WHAT THE TASK ASKS |
Your answer is one number: the count of lines below that hold the word "states".

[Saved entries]
Computed values

## cubic pyrochlore Pb2Ta2O7
r2SCAN+rVV10 results
mass density: 9.64 g/cm3
decomposition energy ΔEd (compound minus competing phases): 63 meV/atom
cohesion energy: 6.36 eV/atom

## Ti2BN (Cmcm)
DFT-r2SCAN results
mass density: 4.96 g/cm3
decomposition energy ΔEd (compound minus competing phases): 19 meV/atom
cohesion energy: 6.52 eV/atom
density of states at the Fermi energy: 0.34 per eV per atom

## Sc2GeTe4 (C2/m)
DFT-r2SCAN results
mass density: 5.31 g/cm3
decomposition energy ΔEd (compound minus competing phases): 53 meV/atom
cohesion energy: 3.99 eV/atom

## La3RhSn2 (Pnma)
r2SCAN+rVV10 results
mass density: 7.13 g/cm3
decomposition energy ΔEd (compound minus competing phases): 1 meV/atom
cohesion energy: 5.17 eV/atom
density of states at the Fermi energy: 0.07 per eV per atom

## Sc2InSe4 (C2/m)
DFT-r2SCAN results
mass density: 4.81 g/cm3
decomposition energy ΔEd (compound minus competing phases): 71 meV/atom
cohesion energy: 4.47 eV/atom

## CsTl2NbS4 (I-42m)
r2SCAN+rVV10 results
mass density: 5.19 g/cm3
decomposition energy ΔEd (compound minus competing phases): 19 meV/atom
cohesion energy: 4.07 eV/atom

## GeMoO4 (I41md)
r2SCAN+U results
mass density: 6.16 g/cm3
decomposition energy ΔEd (compound minus competing phases): 32 meV/atom

## C4S2F12 (P21/c)
r2SCAN+rVV10 results
mass density: 2.57 g/cm3
decomposition energy ΔEd (compound minus competing phases): 297 meV/atom
cohesion energy: 4.05 eV/atom

## Zr6ON2 (P-31m)
r2SCAN+rVV10 results
mass density: 6.88 g/cm3
decomposition energy ΔEd (compound minus competing phases): 24 meV/atom
cohesion energy: 6.98 eV/atom
density of states at the Fermi energy: 0.73 per eV per atom

## SrZn2N2 (P-3m1)
DFT-r2SCAN results
mass density: 6.10 g/cm3
decomposition energy ΔEd (compound minus competing phases): -5 meV/atom
cohesion energy: 3.29 eV/atom

## Hf6BeSb2 (P-62m)
r2SCAN+rVV10 results
mass density: 12.11 g/cm3
decomposition energy ΔEd (compound minus competing phases): -78 meV/atom
cohesion energy: 6.03 eV/atom
density of states at the Fermi energy: 0.35 per eV per atom

## Dy2O2(SO4) (C2/c)
r2SCAN+rVV10 results
mass density: 7.25 g/cm3
decomposition energy ΔEd (compound minus competing phases): -86 meV/atom

## Cd3In2S6 (P3m1)
r2SCAN+rVV10 results
mass density: 4.70 g/cm3
decomposition energy ΔEd (compound minus competing phases): 87 meV/atom
cohesion energy: 3.24 eV/atom

## AgCuInGaTe4 (I-4)
r2SCAN+rVV10 results
mass density: 5.99 g/cm3
decomposition energy ΔEd (compound minus competing phases): 5 meV/atom
cohesion energy: 3.17 eV/atom

## Pr2Co15Al2 (R-3m)
DFT-r2SCAN results
mass density: 8.02 g/cm3
decomposition energy ΔEd (compound minus competing phases): 61 meV/atom
density of states at the Fermi energy: 0.67 per eV per atom

## Cr3GaC2 (P63/mmc)
DFT-r2SCAN results
mass density: 6.35 g/cm3
decomposition energy ΔEd (compound minus competing phases): 8 meV/atom
cohesion energy: 4.82 eV/atom
density of states at the Fermi energy: 0.51 per eV per atom

## Fe6AlGe (P4/mmm)
DFT-r2SCAN results
mass density: 7.91 g/cm3
cohesion energy: 4.45 eV/atom

## CaMgTl (Pnma)
r2SCAN+rVV10 results
mass density: 5.51 g/cm3
decomposition energy ΔEd (compound minus competing phases): 12 meV/atom
cohesion energy: 2.50 eV/atom
density of states at the Fermi energy: 0.62 per eV per atom

## Co3GaSnS2 (R-3m)
r2SCAN+rVV10 results
mass density: 7.08 g/cm3
decomposition energy ΔEd (compound minus competing phases): 70 meV/atom
cohesion energy: 4.27 eV/atom

## Sc2Hf3Ge4 (P21/c)
r2SCAN+rVV10 results
mass density: 8.91 g/cm3
decomposition energy ΔEd (compound minus competing phases): -2 meV/atom
cohesion energy: 5.83 eV/atom
density of states at the Fermi energy: 0.56 per eV per atom

## Li7W5O16 (P1)
r2SCAN+U results
mass density: 6.94 g/cm3
decomposition energy ΔEd (compound minus competing phases): 57 meV/atom

## ScZr3TaC5 (R3m)
DFT-r2SCAN results
mass density: 7.38 g/cm3
decomposition energy ΔEd (compound minus competing phases): 77 meV/atom
cohesion energy: 7.57 eV/atom
density of states at the Fermi energy: 0.15 per eV per atom

## CaPtF6 (R-3)
r2SCAN+rVV10 results
mass density: 5.21 g/cm3
decomposition energy ΔEd (compound minus competing phases): -84 meV/atom
cohesion energy: 4.31 eV/atom
measured: density = 4.86 g/cm³ (LiSbF6 type, powder)

## Zr2Ge (I4/mcm)
DFT-r2SCAN results
mass density: 7.05 g/cm3
decomposition energy ΔEd (compound minus competing phases): -25 meV/atom
cohesion energy: 5.89 eV/atom
density of states at the Fermi energy: 0.46 per eV per atom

EXERCISE RESULT |
10